_REQUIREMENT:_
Every line with the string "interstitial" in it belongs in your answer, so copy them all from the data.

_EXERCISE DATA:_
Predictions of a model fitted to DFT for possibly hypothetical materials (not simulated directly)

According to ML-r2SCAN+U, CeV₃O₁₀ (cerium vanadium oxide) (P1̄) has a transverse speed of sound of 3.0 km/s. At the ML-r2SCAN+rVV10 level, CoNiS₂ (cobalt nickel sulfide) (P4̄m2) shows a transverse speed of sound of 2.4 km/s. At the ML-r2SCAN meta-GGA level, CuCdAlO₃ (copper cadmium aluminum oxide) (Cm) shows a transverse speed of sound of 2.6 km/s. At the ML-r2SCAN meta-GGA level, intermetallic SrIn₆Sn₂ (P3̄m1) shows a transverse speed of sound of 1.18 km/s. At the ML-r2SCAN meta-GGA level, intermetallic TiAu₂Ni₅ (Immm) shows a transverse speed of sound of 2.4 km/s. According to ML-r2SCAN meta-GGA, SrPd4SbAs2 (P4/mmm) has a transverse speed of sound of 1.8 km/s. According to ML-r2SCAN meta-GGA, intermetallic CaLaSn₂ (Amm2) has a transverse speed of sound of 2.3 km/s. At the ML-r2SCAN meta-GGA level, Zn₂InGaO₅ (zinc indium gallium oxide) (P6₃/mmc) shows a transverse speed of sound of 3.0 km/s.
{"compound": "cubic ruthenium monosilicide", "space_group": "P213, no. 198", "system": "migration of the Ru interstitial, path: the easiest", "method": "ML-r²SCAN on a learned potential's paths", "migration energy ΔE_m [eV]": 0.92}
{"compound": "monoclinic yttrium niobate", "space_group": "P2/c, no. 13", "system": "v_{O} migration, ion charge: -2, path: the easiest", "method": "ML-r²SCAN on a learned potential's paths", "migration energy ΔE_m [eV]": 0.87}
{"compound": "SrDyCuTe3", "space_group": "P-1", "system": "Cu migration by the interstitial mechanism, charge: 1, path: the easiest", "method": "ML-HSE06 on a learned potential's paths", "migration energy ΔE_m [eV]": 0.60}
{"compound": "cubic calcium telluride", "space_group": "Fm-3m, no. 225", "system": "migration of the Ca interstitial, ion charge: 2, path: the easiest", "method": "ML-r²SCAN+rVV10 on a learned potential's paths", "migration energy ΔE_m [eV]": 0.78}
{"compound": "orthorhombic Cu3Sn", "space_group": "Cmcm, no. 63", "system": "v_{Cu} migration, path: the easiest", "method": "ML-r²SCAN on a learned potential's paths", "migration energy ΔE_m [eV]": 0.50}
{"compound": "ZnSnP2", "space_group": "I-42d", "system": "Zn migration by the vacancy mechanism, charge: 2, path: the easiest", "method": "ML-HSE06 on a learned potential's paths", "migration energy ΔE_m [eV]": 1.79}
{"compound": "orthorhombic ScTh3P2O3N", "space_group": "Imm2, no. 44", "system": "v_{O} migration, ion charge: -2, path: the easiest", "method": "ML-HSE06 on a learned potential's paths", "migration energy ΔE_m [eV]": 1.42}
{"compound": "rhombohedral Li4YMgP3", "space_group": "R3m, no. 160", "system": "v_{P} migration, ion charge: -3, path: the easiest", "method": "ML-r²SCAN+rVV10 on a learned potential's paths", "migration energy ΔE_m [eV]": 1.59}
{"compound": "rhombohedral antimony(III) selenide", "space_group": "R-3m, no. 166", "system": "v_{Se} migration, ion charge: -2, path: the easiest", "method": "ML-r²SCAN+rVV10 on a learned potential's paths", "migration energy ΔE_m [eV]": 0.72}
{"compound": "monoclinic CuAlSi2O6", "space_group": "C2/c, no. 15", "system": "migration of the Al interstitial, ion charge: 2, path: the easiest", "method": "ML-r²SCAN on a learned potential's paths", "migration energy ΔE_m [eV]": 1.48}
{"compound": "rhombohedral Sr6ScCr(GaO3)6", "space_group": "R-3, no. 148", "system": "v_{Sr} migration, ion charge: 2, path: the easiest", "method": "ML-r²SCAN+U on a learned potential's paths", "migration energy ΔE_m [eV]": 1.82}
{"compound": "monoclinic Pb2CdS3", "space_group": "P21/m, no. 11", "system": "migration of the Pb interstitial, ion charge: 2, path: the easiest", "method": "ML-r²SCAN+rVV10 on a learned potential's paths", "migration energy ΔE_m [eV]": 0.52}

_FINAL ANSWER:_
{"compound": "cubic ruthenium monosilicide", "space_group": "P213, no. 198", "system": "migration of the Ru interstitial, path: the easiest", "method": "ML-r²SCAN on a learned potential's paths", "migration energy ΔE_m [eV]": 0.92}
{"compound": "SrDyCuTe3", "space_group": "P-1", "system": "Cu migration by the interstitial mechanism, charge: 1, path: the easiest", "method": "ML-HSE06 on a learned potential's paths", "migration energy ΔE_m [eV]": 0.60}
{"compound": "cubic calcium telluride", "space_group": "Fm-3m, no. 225", "system": "migration of the Ca interstitial, ion charge: 2, path: the easiest", "method": "ML-r²SCAN+rVV10 on a learned potential's paths", "migration energy ΔE_m [eV]": 0.78}
{"compound": "monoclinic CuAlSi2O6", "space_group": "C2/c, no. 15", "system": "migration of the Al interstitial, ion charge: 2, path: the easiest", "method": "ML-r²SCAN on a learned potential's paths", "migration energy ΔE_m [eV]": 1.48}
{"compound": "monoclinic Pb2CdS3", "space_group": "P21/m, no. 11", "system": "migration of the Pb interstitial, ion charge: 2, path: the easiest", "method": "ML-r²SCAN+rVV10 on a learned potential's paths", "migration energy ΔE_m [eV]": 0.52}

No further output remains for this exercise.